#### [Exercise aim]
After locating the line with "Co 3.987 2.99 13.07" in the data that follows, return it and every later line exactly, up to and including the line with "Si -0.045 9.2 22.358".

*** Begin section ***

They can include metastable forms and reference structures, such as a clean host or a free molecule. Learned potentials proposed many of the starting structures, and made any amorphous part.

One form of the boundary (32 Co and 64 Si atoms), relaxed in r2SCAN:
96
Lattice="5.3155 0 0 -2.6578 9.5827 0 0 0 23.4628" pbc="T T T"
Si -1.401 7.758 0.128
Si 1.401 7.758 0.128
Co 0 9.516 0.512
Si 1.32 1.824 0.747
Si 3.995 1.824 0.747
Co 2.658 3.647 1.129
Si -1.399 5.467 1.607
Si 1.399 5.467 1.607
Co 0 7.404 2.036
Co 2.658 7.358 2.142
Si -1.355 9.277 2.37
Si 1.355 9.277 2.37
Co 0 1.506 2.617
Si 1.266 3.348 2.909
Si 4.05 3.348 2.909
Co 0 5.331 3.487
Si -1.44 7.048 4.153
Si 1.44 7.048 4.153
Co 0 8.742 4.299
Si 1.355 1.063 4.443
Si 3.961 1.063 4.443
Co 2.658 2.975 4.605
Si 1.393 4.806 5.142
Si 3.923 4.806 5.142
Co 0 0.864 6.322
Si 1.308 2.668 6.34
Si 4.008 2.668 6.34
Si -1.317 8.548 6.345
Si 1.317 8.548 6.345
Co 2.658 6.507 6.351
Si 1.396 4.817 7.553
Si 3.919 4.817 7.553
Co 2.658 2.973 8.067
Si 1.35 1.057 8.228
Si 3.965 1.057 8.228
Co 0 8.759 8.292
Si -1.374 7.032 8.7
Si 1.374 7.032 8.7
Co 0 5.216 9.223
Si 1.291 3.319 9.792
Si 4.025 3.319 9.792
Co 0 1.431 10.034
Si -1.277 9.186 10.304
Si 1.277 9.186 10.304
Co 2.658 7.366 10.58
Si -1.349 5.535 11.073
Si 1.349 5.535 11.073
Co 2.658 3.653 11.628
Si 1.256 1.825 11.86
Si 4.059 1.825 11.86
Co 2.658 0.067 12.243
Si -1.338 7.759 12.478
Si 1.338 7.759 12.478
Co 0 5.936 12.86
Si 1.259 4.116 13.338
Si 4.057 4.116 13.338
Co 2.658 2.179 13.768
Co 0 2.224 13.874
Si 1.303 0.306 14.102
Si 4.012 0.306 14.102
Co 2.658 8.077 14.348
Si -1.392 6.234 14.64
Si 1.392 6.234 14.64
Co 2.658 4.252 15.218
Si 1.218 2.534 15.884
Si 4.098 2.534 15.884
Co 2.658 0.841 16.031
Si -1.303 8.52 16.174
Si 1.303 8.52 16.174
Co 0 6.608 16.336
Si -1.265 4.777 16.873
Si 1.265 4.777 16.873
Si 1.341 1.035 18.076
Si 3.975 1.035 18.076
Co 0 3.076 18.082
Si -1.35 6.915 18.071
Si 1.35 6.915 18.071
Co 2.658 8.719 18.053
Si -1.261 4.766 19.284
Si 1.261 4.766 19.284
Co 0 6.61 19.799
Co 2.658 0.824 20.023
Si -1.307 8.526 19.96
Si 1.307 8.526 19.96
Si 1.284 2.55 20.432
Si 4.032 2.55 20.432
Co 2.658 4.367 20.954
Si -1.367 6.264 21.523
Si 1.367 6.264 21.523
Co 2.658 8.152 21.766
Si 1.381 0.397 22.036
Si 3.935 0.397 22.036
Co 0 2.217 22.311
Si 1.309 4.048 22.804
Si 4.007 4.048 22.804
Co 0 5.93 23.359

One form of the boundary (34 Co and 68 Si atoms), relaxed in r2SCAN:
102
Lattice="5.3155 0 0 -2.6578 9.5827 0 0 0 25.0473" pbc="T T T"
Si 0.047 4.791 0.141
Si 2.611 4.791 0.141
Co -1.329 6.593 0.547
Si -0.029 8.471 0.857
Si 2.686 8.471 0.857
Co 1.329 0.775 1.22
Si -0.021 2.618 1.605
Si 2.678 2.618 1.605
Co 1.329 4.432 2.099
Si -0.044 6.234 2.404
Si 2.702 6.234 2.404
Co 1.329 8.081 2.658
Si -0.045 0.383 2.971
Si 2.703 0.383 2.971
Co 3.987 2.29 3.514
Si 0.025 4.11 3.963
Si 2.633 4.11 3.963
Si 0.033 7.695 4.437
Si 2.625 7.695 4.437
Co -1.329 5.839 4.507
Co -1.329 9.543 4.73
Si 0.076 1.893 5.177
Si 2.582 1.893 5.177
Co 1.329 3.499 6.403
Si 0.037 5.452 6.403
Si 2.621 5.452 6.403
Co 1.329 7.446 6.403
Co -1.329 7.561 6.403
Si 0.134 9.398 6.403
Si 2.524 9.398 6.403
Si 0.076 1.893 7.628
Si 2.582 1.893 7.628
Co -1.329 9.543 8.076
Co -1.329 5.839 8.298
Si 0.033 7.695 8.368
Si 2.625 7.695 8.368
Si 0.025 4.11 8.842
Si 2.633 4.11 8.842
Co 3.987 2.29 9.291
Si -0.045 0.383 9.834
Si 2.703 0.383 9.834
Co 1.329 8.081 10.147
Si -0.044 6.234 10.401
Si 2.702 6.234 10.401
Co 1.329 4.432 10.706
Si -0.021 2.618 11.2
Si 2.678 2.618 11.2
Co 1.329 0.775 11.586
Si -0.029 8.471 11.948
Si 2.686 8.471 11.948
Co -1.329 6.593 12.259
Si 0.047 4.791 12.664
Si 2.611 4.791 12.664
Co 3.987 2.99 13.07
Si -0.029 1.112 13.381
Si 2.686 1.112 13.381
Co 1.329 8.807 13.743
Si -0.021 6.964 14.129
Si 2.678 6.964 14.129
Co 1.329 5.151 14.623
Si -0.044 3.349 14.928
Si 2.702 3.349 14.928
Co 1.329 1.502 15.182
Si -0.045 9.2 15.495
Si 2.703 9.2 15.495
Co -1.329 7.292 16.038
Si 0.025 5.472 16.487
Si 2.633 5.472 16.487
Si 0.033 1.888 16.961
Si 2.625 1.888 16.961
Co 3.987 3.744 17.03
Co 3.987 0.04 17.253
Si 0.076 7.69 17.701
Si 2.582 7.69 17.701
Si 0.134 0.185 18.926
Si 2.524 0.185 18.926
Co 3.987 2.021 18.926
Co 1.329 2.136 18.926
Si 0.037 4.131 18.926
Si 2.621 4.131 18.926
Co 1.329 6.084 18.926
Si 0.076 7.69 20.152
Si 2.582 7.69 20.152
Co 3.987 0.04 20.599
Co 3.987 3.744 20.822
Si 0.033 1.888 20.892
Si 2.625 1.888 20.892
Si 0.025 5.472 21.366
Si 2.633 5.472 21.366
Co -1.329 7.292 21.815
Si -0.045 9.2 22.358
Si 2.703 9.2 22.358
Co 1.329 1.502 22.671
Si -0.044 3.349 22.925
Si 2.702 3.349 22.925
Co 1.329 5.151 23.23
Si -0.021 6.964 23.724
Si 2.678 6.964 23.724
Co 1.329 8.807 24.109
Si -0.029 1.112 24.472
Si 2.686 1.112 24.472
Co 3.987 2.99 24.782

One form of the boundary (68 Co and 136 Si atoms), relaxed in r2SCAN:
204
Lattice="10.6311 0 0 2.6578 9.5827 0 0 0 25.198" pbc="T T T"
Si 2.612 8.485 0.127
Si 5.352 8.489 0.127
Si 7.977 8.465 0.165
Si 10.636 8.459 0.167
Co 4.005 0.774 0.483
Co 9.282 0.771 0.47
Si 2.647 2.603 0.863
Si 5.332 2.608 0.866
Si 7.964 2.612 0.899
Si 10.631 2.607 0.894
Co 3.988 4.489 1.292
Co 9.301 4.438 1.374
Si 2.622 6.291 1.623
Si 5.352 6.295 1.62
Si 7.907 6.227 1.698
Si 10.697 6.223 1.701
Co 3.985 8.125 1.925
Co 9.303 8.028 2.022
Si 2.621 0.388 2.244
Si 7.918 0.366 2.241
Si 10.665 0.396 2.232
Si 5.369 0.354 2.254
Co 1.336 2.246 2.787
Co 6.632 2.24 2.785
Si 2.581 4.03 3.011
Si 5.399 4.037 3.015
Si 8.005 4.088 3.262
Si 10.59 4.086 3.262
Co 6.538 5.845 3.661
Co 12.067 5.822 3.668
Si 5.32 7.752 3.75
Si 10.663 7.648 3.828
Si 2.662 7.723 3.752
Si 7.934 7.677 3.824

*** End section ***

#### [Task response]
Co 3.987 2.99 13.07
Si -0.029 1.112 13.381
Si 2.686 1.112 13.381
Co 1.329 8.807 13.743
Si -0.021 6.964 14.129
Si 2.678 6.964 14.129
Co 1.329 5.151 14.623
Si -0.044 3.349 14.928
Si 2.702 3.349 14.928
Co 1.329 1.502 15.182
Si -0.045 9.2 15.495
Si 2.703 9.2 15.495
Co -1.329 7.292 16.038
Si 0.025 5.472 16.487
Si 2.633 5.472 16.487
Si 0.033 1.888 16.961
Si 2.625 1.888 16.961
Co 3.987 3.744 17.03
Co 3.987 0.04 17.253
Si 0.076 7.69 17.701
Si 2.582 7.69 17.701
Si 0.134 0.185 18.926
Si 2.524 0.185 18.926
Co 3.987 2.021 18.926
Co 1.329 2.136 18.926
Si 0.037 4.131 18.926
Si 2.621 4.131 18.926
Co 1.329 6.084 18.926
Si 0.076 7.69 20.152
Si 2.582 7.69 20.152
Co 3.987 0.04 20.599
Co 3.987 3.744 20.822
Si 0.033 1.888 20.892
Si 2.625 1.888 20.892
Si 0.025 5.472 21.366
Si 2.633 5.472 21.366
Co -1.329 7.292 21.815
Si -0.045 9.2 22.358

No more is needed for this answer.